Using the records below, repeat exactly the lines from the one holding "tungsten substituting for" through the one holding "energy E_f 1.2 eV", both ends included, and no others.

◆ ◆ ◆ ◆ ◆ ◆ ◆

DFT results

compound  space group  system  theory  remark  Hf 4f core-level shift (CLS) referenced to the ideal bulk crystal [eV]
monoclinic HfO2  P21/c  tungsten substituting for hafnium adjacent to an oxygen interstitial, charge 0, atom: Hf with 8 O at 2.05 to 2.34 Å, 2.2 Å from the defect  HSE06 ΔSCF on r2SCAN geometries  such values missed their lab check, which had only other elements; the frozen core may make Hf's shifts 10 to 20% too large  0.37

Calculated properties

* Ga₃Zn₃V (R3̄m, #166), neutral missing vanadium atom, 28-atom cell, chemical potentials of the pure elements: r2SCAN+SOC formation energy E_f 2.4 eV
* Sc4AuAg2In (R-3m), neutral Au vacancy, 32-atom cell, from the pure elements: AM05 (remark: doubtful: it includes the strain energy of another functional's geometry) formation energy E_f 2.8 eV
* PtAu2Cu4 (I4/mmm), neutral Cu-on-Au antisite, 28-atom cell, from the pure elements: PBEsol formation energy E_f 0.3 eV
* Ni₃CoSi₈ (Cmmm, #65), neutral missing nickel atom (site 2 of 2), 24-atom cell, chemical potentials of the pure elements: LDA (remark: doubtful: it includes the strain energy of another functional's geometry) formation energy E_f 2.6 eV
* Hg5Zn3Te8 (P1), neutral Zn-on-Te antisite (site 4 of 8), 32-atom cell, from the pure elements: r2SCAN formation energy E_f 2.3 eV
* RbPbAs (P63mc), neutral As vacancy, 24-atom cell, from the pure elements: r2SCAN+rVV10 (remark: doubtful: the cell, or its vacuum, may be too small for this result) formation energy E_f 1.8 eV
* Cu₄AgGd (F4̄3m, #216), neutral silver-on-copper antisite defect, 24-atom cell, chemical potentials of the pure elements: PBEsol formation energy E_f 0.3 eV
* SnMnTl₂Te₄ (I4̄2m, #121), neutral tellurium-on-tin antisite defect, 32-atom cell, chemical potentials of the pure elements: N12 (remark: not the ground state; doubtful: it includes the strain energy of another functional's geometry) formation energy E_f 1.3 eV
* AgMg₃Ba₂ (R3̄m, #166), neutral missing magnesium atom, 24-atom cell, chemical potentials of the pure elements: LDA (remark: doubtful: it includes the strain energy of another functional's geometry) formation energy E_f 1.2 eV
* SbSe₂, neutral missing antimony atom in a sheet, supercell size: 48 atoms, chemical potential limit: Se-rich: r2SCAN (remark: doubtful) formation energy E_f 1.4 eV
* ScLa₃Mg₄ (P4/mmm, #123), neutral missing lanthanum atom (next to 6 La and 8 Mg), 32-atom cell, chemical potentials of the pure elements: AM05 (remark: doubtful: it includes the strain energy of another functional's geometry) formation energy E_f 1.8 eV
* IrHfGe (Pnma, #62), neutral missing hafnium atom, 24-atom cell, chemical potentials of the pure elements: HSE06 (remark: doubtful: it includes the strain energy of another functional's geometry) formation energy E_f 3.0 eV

◆ ◆ ◆ ◆ ◆ ◆ ◆

→ **Output**:
monoclinic HfO2  P21/c  tungsten substituting for hafnium adjacent to an oxygen interstitial, charge 0, atom: Hf with 8 O at 2.05 to 2.34 Å, 2.2 Å from the defect  HSE06 ΔSCF on r2SCAN geometries  such values missed their lab check, which had only other elements; the frozen core may make Hf's shifts 10 to 20% too large  0.37

Calculated properties

* Ga₃Zn₃V (R3̄m, #166), neutral missing vanadium atom, 28-atom cell, chemical potentials of the pure elements: r2SCAN+SOC formation energy E_f 2.4 eV
* Sc4AuAg2In (R-3m), neutral Au vacancy, 32-atom cell, from the pure elements: AM05 (remark: doubtful: it includes the strain energy of another functional's geometry) formation energy E_f 2.8 eV
* PtAu2Cu4 (I4/mmm), neutral Cu-on-Au antisite, 28-atom cell, from the pure elements: PBEsol formation energy E_f 0.3 eV
* Ni₃CoSi₈ (Cmmm, #65), neutral missing nickel atom (site 2 of 2), 24-atom cell, chemical potentials of the pure elements: LDA (remark: doubtful: it includes the strain energy of another functional's geometry) formation energy E_f 2.6 eV
* Hg5Zn3Te8 (P1), neutral Zn-on-Te antisite (site 4 of 8), 32-atom cell, from the pure elements: r2SCAN formation energy E_f 2.3 eV
* RbPbAs (P63mc), neutral As vacancy, 24-atom cell, from the pure elements: r2SCAN+rVV10 (remark: doubtful: the cell, or its vacuum, may be too small for this result) formation energy E_f 1.8 eV
* Cu₄AgGd (F4̄3m, #216), neutral silver-on-copper antisite defect, 24-atom cell, chemical potentials of the pure elements: PBEsol formation energy E_f 0.3 eV
* SnMnTl₂Te₄ (I4̄2m, #121), neutral tellurium-on-tin antisite defect, 32-atom cell, chemical potentials of the pure elements: N12 (remark: not the ground state; doubtful: it includes the strain energy of another functional's geometry) formation energy E_f 1.3 eV
* AgMg₃Ba₂ (R3̄m, #166), neutral missing magnesium atom, 24-atom cell, chemical potentials of the pure elements: LDA (remark: doubtful: it includes the strain energy of another functional's geometry) formation energy E_f 1.2 eV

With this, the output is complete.